■ What is expected: Copy exactly the stretch of data below from the line with "formula; space group;" through the line with "GeC; P3m1; under", including both of those lines.

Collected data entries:
-- Opening Marker --

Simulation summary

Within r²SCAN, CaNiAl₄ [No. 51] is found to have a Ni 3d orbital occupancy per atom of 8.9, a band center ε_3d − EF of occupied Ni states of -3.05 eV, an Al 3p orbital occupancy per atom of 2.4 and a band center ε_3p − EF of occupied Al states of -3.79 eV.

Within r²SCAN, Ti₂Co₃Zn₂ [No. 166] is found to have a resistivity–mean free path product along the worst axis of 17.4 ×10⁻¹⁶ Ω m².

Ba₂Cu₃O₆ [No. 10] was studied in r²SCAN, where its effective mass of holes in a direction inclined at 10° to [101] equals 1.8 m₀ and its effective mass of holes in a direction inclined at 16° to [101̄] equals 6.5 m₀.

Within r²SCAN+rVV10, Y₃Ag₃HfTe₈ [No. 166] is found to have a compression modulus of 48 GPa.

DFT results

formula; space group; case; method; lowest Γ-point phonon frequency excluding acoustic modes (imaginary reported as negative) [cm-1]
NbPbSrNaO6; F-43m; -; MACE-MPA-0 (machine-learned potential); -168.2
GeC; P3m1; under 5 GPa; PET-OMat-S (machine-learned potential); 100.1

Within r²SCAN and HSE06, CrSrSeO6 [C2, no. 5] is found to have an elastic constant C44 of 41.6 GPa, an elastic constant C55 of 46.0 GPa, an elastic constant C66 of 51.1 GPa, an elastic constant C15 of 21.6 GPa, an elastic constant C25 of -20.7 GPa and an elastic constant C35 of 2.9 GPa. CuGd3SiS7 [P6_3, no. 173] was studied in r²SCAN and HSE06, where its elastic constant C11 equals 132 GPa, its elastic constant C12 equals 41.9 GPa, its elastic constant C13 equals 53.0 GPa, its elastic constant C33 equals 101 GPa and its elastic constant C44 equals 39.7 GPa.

-- Closing Marker --

■ Reply:
formula; space group; case; method; lowest Γ-point phonon frequency excluding acoustic modes (imaginary reported as negative) [cm-1]
NbPbSrNaO6; F-43m; -; MACE-MPA-0 (machine-learned potential); -168.2
GeC; P3m1; under 5 GPa; PET-OMat-S (machine-learned potential); 100.1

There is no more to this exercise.